## Exercise description
Which lines run from the one containing "Sb 2.251 2.833 33.705" to the end of the listing below? Write them out exactly, both ends included, with nothing else.

[Raw data — start]

Relaxed structures: F-43m DyNiSb(110) on Fm-3m Mg2Ge(110)

1 cell of DyNiSb(110) on 1 of Mg2Ge(110), with [1-10] along [1-10]; the film is strained by +0.8% and +0.8% in the plane and −0.4% along its normal. The learned potential PET-MAD placed the film on the substrate, for up to three pairs of terminations. DFT then relaxed up to 6 Å on each side of the interface, with the rest of the substrate held and the rest of the film rigid, and the same atoms of each slab alone.

The interface (10 Dy, 10 Ge, 20 Mg, 10 Ni and 10 Sb atoms), relaxed in r2SCAN+rVV10:
60
Lattice="4.4848 0 0 0 6.3425 0 0 0 56" pbc="T T F"
Ge 2.243 3.172 6.677
Mg 0.001 1.714 6.77
Mg 0.001 4.628 6.773
Ge 0 0 8.893
Mg 2.243 1.612 8.924
Mg 2.244 4.731 8.923
Mg 0 1.586 11.19
Ge 2.242 3.171 11.19
Mg 0 4.757 11.19
Ge 0 0 13.433
Mg 2.242 1.586 13.433
Mg 2.242 4.757 13.433
Mg 0 1.586 15.675
Ge 2.242 3.171 15.675
Mg 0 4.757 15.675
Ge 0 0 17.917
Mg 2.242 1.586 17.917
Mg 2.242 4.757 17.917
Mg 0 1.586 20.16
Ge 2.242 3.171 20.16
Mg 0 4.757 20.16
Ge 0 0 22.409
Mg 2.243 1.577 22.395
Mg 2.243 4.76 22.396
Ge 2.243 3.162 24.613
Mg 0.001 1.566 24.692
Mg 0 4.787 24.674
Mg 2.243 1.561 26.805
Mg 2.242 4.66 26.798
Ge 0.001 6.3 27.067
Ni 0.01 1.702 28.762
Sb 2.251 3.076 29.253
Dy 2.252 6.281 29.437
Dy 0.009 2.796 31.433
Ni 2.251 4.452 31.543
Sb 0.009 5.959 31.6
Ni 0.009 1.258 33.722
Sb 2.251 2.833 33.705
Dy 2.252 6.016 33.766
Dy 0.009 2.829 35.945
Ni 2.252 4.408 35.944
Sb 0.009 5.993 35.944
Ni 0.009 1.236 38.16
Sb 2.252 2.822 38.16
Dy 2.251 6 38.16
Dy 0.009 2.829 40.376
Ni 2.252 4.408 40.376
Sb 0.009 5.993 40.375
Ni 0.009 1.236 42.591
Sb 2.252 2.822 42.591
Dy 2.251 6 42.592
Dy 0.009 2.829 44.807
Ni 2.252 4.408 44.807
Sb 0.009 5.993 44.806
Ni 0.01 1.26 47.034
Sb 2.249 2.814 47.049
Dy 2.253 6.008 47.028
Ni 2.251 4.475 49.08
Dy 0.006 2.788 49.268
Sb 0.01 5.935 49.325

The strained slab of F-43m DyNiSb(110) alone (10 Dy, 10 Ni and 10 Sb atoms), relaxed in r2SCAN+rVV10:
30
Lattice="4.4848 0 0 0 6.3425 0 0 0 33.6" pbc="T T F"
Sb 2.254 2.794 6.772
Dy 2.253 5.995 6.867
Ni 0.011 1.27 7.062
Dy 0.011 2.844 9.048
Sb 0.011 5.985 9.043
Ni 2.253 4.487 9.053
Ni 0.011 1.239 11.276
Sb 2.253 2.841 11.267
Dy 2.254 6.024 11.263
Dy 0.011 2.84 13.474
Ni 2.254 4.419 13.474
Sb 0.011 6.005 13.473
Ni 0.011 1.248 15.69
Sb 2.254 2.834 15.689
Dy 2.253 6.011 15.69
Dy 0.011 2.84 17.905
Ni 2.254 4.419 17.905
Sb 0.011 6.005 17.905
Ni 0.011 1.248 20.121
Sb 2.254 2.834 20.12
Dy 2.253 6.011 20.121
Dy 0.011 2.84 22.337
Ni 2.254 4.419 22.336
Sb 0.011 6.005 22.336
Ni 0.012 1.272 24.563
Sb 2.251 2.825 24.578
Dy 2.255 6.02 24.557
Ni 2.253 4.487 26.609
Dy 0.008 2.8 26.798
Sb 0.012 5.947 26.855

[Raw data — finish]

## Written answer
Sb 2.251 2.833 33.705
Dy 2.252 6.016 33.766
Dy 0.009 2.829 35.945
Ni 2.252 4.408 35.944
Sb 0.009 5.993 35.944
Ni 0.009 1.236 38.16
Sb 2.252 2.822 38.16
Dy 2.251 6 38.16
Dy 0.009 2.829 40.376
Ni 2.252 4.408 40.376
Sb 0.009 5.993 40.375
Ni 0.009 1.236 42.591
Sb 2.252 2.822 42.591
Dy 2.251 6 42.592
Dy 0.009 2.829 44.807
Ni 2.252 4.408 44.807
Sb 0.009 5.993 44.806
Ni 0.01 1.26 47.034
Sb 2.249 2.814 47.049
Dy 2.253 6.008 47.028
Ni 2.251 4.475 49.08
Dy 0.006 2.788 49.268
Sb 0.01 5.935 49.325

The strained slab of F-43m DyNiSb(110) alone (10 Dy, 10 Ni and 10 Sb atoms), relaxed in r2SCAN+rVV10:
30
Lattice="4.4848 0 0 0 6.3425 0 0 0 33.6" pbc="T T F"
Sb 2.254 2.794 6.772
Dy 2.253 5.995 6.867
Ni 0.011 1.27 7.062
Dy 0.011 2.844 9.048
Sb 0.011 5.985 9.043
Ni 2.253 4.487 9.053
Ni 0.011 1.239 11.276
Sb 2.253 2.841 11.267
Dy 2.254 6.024 11.263
Dy 0.011 2.84 13.474
Ni 2.254 4.419 13.474
Sb 0.011 6.005 13.473
Ni 0.011 1.248 15.69
Sb 2.254 2.834 15.689
Dy 2.253 6.011 15.69
Dy 0.011 2.84 17.905
Ni 2.254 4.419 17.905
Sb 0.011 6.005 17.905
Ni 0.011 1.248 20.121
Sb 2.254 2.834 20.12
Dy 2.253 6.011 20.121
Dy 0.011 2.84 22.337
Ni 2.254 4.419 22.336
Sb 0.011 6.005 22.336
Ni 0.012 1.272 24.563
Sb 2.251 2.825 24.578
Dy 2.255 6.02 24.557
Ni 2.253 4.487 26.609
Dy 0.008 2.8 26.798
Sb 0.012 5.947 26.855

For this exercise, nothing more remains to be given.